What is expected: Whatever the records hold, copy it exactly and completely.

+++++

ML-r2SCAN, quasi-harmonic to first order predicts that V₃ZnRu₂ [P4/mmm] has a r2SCAN-calculated average linear thermal expansivity at T = 300 K of 8.3 ppm/°C.

ML-RPBE gives Ba₇Sr₁₂Ca₇MgAg₉(0 1 1) surface [Amm2] an energy of chlorine adsorption with the revised Perdew–Burke–Ernzerhof (RPBE) functional of -2.88 eV.

ML-r2SCAN+rVV10 predicts that Zn₄Te₃Se [P4̄3m] has a direction-averaged coefficient of linear thermal expansion (CLTE) at 300 K of 8.1 ppm/°C.

ML-r²SCAN gives Li₂Ti₃MnN₆ [Cmc2₁] a bulk modulus B_0 of 175 GPa.

ML-r²SCAN gives MnGa₄Ir [P6₃/mmc] a bulk modulus B_0 of 112 GPa.

ML-r²SCAN gives NaY₃Mg₆Cu₁₁ [P6₃/mmc] a plasma energy of 3.81 eV.

ML-r²SCAN predicts that WCr₂Si₆ [C222] (remark: without LO-TO splitting) has an ω_max(Γ) of 484 cm⁻¹.

ML-DD-RSH-CAM predicts that Nb_Si in Cu₂SiO₄ [Pnma] (remark: further charges may be stable) has a charge-state transition level (+/0) referenced to the VBM of 3.85 eV.

ML-r2SCAN+rVV10 gives amorphous Hf47Si24Al16Mg13 oxide (remark: a learned potential made the glass) an E_form of -3.38 eV atom⁻¹.

ML-r2SCAN with hybrid band edges gives the Si–Nb₀.₆Zr₀.₄O₂.₃ interface (remark: a learned potential made the glass; this method failed a lab check) an electron tunneling barrier of 0.36 eV.

ML-r²SCAN gives a neutral O vacancy in BaTi4(AsO4)6 [R-3] (O-rich) an E_form of 2.22 eV.

ML-PBEsol+U gives AcCoTcO₆ [P312] (remark: without LO-TO splitting) an ω_max(Γ) of 739 cm⁻¹.

ML-r2SCAN+rVV10 predicts that Cs₂Zn₃Sb₃ [C2] has a shear modulus of 14.4 GPa.

ML-r2SCAN+rVV10 predicts that amorphous Al64In18Si18 oxide (remark: a learned potential made the glass) has an E_form of -2.88 eV atom⁻¹.

ML-r²SCAN gives Mg₉AlZn₃Sb₁₃ [P31m] a formation energy from the elements of -0.27 eV atom⁻¹.

ML-r2SCAN+D3 predicts that amorphous germanium-antimony-selenium (43 at.% Ge, 20 at.% Sb and 37 at.% Se) (remark: a learned potential made the glass) has an E_form of -0.04 eV atom⁻¹.

ML-r²SCAN gives Ba₂LaBiO₆ [R3̄] a static dielectric constant ε_0 of 25.7.

ML-r2SCAN+rVV10 predicts that I41/amd Sn(100) on Cmce LaOS(110), fit 2 (remark: this method failed a lab check) has an interfacial work of separation of 0.68 J/m2.

ML-HSE gives Sn2Te2OsSe4 [Pc] a predicted band gap of 0.14 eV.

ML-r²SCAN predicts that Li₃InV₂O₈ [C2/m] has a predicted band gap of 3.59 eV.

ML-r2SCAN+rVV10 gives amorphous Fe78Sr22 oxide (remark: a learned potential made the glass) a mass density (ρ) of 4.90 g/cm³.

ML-r²SCAN predicts that amorphous Hf₃₂.₈Lu₅.₁La₁.₆O₃₀.₃N₃₀.₃ (remark: a learned potential made the glass) has a static dielectric constant of 24.1.

an ML model of a dielectric-dependent hybrid with spin–orbit coupling gives the β-AlGaO₃/β-In₀.₂₅Ga₁.₇₅O₃ heterojunction grown on β-Al₂O₃(001) (remark: this method failed a lab check) a VBO (β-AlGaO₃ − β-In₀.₂₅Ga₁.₇₅O₃) of -0.21 eV.

ML-r²SCAN predicts that Li-doped Al at 900 K has a free energy of solute segregation to grain boundaries of -0.20 eV.

ML-r²SCAN predicts that ThV4O12 [Pbcn] has an isotropic average of the lattice thermal conductivity tensor at 300 K without isotopic disorder (phonon Boltzmann equation, r2SCAN meta-GGA) of 1.19 W/(m·K).

an ML model of a dielectric-dependent hybrid with spin–orbit coupling predicts that the SrZrO₃/Ba₀.₅Ca₀.₅Hf₀.₂₅Sn₀.₇₅O₃ heterojunction grown on PbSnO₃(001) (remark: this method failed a lab check) has a VBO (SrZrO₃ − Ba₀.₅Ca₀.₅Hf₀.₂₅Sn₀.₇₅O₃) of 0.14 eV.

ML-r2SCAN+U and HSE06 predicts that Cs₂BrF [P4/nmm] has a static dielectric constant ε_0 of 6.52.

ML-HSE predicts that amorphous germanium-silicon-sulfur (15 at.% Ge, 3 at.% Si and 82 at.% S) (remark: a learned potential made the glass) has a predicted band gap excluding tail states of 3.22 eV.

ML-r2SCAN with HSE06's shift predicts that amorphous B69Mg31 oxide (remark: a learned potential made the glass; this method failed a lab check) has a predicted Tauc-plot optical bandgap of 6.95 eV.

ML-r2SCAN with HSE06's shift gives amorphous sodium-arsenic-tellurium-selenium (50 at.% Na, 16 at.% As, 13 at.% Te and 21 at.% Se) (remark: a learned potential made the glass; this method failed a lab check) a predicted Tauc-plot optical bandgap of 1.71 eV.

ML-HSE predicts that DyBiO₄H₂ [R3̄m] (remark: 4f levels left out) has a predicted band gap of 3.43 eV.

ML-r2SCAN+rVV10, quasi-harmonic to first order gives Tl₂Ag₂ZrS₄ [C2/m] a r2SCAN-calculated average linear thermal expansivity at T = 300 K of 20.0 ppm/°C.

+++++

Result of the task:
ML-r2SCAN, quasi-harmonic to first order predicts that V₃ZnRu₂ [P4/mmm] has a r2SCAN-calculated average linear thermal expansivity at T = 300 K of 8.3 ppm/°C.

ML-RPBE gives Ba₇Sr₁₂Ca₇MgAg₉(0 1 1) surface [Amm2] an energy of chlorine adsorption with the revised Perdew–Burke–Ernzerhof (RPBE) functional of -2.88 eV.

ML-r2SCAN+rVV10 predicts that Zn₄Te₃Se [P4̄3m] has a direction-averaged coefficient of linear thermal expansion (CLTE) at 300 K of 8.1 ppm/°C.

ML-r²SCAN gives Li₂Ti₃MnN₆ [Cmc2₁] a bulk modulus B_0 of 175 GPa.

ML-r²SCAN gives MnGa₄Ir [P6₃/mmc] a bulk modulus B_0 of 112 GPa.

ML-r²SCAN gives NaY₃Mg₆Cu₁₁ [P6₃/mmc] a plasma energy of 3.81 eV.

ML-r²SCAN predicts that WCr₂Si₆ [C222] (remark: without LO-TO splitting) has an ω_max(Γ) of 484 cm⁻¹.

ML-DD-RSH-CAM predicts that Nb_Si in Cu₂SiO₄ [Pnma] (remark: further charges may be stable) has a charge-state transition level (+/0) referenced to the VBM of 3.85 eV.

ML-r2SCAN+rVV10 gives amorphous Hf47Si24Al16Mg13 oxide (remark: a learned potential made the glass) an E_form of -3.38 eV atom⁻¹.

ML-r2SCAN with hybrid band edges gives the Si–Nb₀.₆Zr₀.₄O₂.₃ interface (remark: a learned potential made the glass; this method failed a lab check) an electron tunneling barrier of 0.36 eV.

ML-r²SCAN gives a neutral O vacancy in BaTi4(AsO4)6 [R-3] (O-rich) an E_form of 2.22 eV.

ML-PBEsol+U gives AcCoTcO₆ [P312] (remark: without LO-TO splitting) an ω_max(Γ) of 739 cm⁻¹.

ML-r2SCAN+rVV10 predicts that Cs₂Zn₃Sb₃ [C2] has a shear modulus of 14.4 GPa.

ML-r2SCAN+rVV10 predicts that amorphous Al64In18Si18 oxide (remark: a learned potential made the glass) has an E_form of -2.88 eV atom⁻¹.

ML-r²SCAN gives Mg₉AlZn₃Sb₁₃ [P31m] a formation energy from the elements of -0.27 eV atom⁻¹.

ML-r2SCAN+D3 predicts that amorphous germanium-antimony-selenium (43 at.% Ge, 20 at.% Sb and 37 at.% Se) (remark: a learned potential made the glass) has an E_form of -0.04 eV atom⁻¹.

ML-r²SCAN gives Ba₂LaBiO₆ [R3̄] a static dielectric constant ε_0 of 25.7.

ML-r2SCAN+rVV10 predicts that I41/amd Sn(100) on Cmce LaOS(110), fit 2 (remark: this method failed a lab check) has an interfacial work of separation of 0.68 J/m2.

ML-HSE gives Sn2Te2OsSe4 [Pc] a predicted band gap of 0.14 eV.

ML-r²SCAN predicts that Li₃InV₂O₈ [C2/m] has a predicted band gap of 3.59 eV.

ML-r2SCAN+rVV10 gives amorphous Fe78Sr22 oxide (remark: a learned potential made the glass) a mass density (ρ) of 4.90 g/cm³.

ML-r²SCAN predicts that amorphous Hf₃₂.₈Lu₅.₁La₁.₆O₃₀.₃N₃₀.₃ (remark: a learned potential made the glass) has a static dielectric constant of 24.1.

an ML model of a dielectric-dependent hybrid with spin–orbit coupling gives the β-AlGaO₃/β-In₀.₂₅Ga₁.₇₅O₃ heterojunction grown on β-Al₂O₃(001) (remark: this method failed a lab check) a VBO (β-AlGaO₃ − β-In₀.₂₅Ga₁.₇₅O₃) of -0.21 eV.

ML-r²SCAN predicts that Li-doped Al at 900 K has a free energy of solute segregation to grain boundaries of -0.20 eV.

ML-r²SCAN predicts that ThV4O12 [Pbcn] has an isotropic average of the lattice thermal conductivity tensor at 300 K without isotopic disorder (phonon Boltzmann equation, r2SCAN meta-GGA) of 1.19 W/(m·K).

an ML model of a dielectric-dependent hybrid with spin–orbit coupling predicts that the SrZrO₃/Ba₀.₅Ca₀.₅Hf₀.₂₅Sn₀.₇₅O₃ heterojunction grown on PbSnO₃(001) (remark: this method failed a lab check) has a VBO (SrZrO₃ − Ba₀.₅Ca₀.₅Hf₀.₂₅Sn₀.₇₅O₃) of 0.14 eV.

ML-r2SCAN+U and HSE06 predicts that Cs₂BrF [P4/nmm] has a static dielectric constant ε_0 of 6.52.

ML-HSE predicts that amorphous germanium-silicon-sulfur (15 at.% Ge, 3 at.% Si and 82 at.% S) (remark: a learned potential made the glass) has a predicted band gap excluding tail states of 3.22 eV.

ML-r2SCAN with HSE06's shift predicts that amorphous B69Mg31 oxide (remark: a learned potential made the glass; this method failed a lab check) has a predicted Tauc-plot optical bandgap of 6.95 eV.

ML-r2SCAN with HSE06's shift gives amorphous sodium-arsenic-tellurium-selenium (50 at.% Na, 16 at.% As, 13 at.% Te and 21 at.% Se) (remark: a learned potential made the glass; this method failed a lab check) a predicted Tauc-plot optical bandgap of 1.71 eV.

ML-HSE predicts that DyBiO₄H₂ [R3̄m] (remark: 4f levels left out) has a predicted band gap of 3.43 eV.

ML-r2SCAN+rVV10, quasi-harmonic to first order gives Tl₂Ag₂ZrS₄ [C2/m] a r2SCAN-calculated average linear thermal expansivity at T = 300 K of 20.0 ppm/°C.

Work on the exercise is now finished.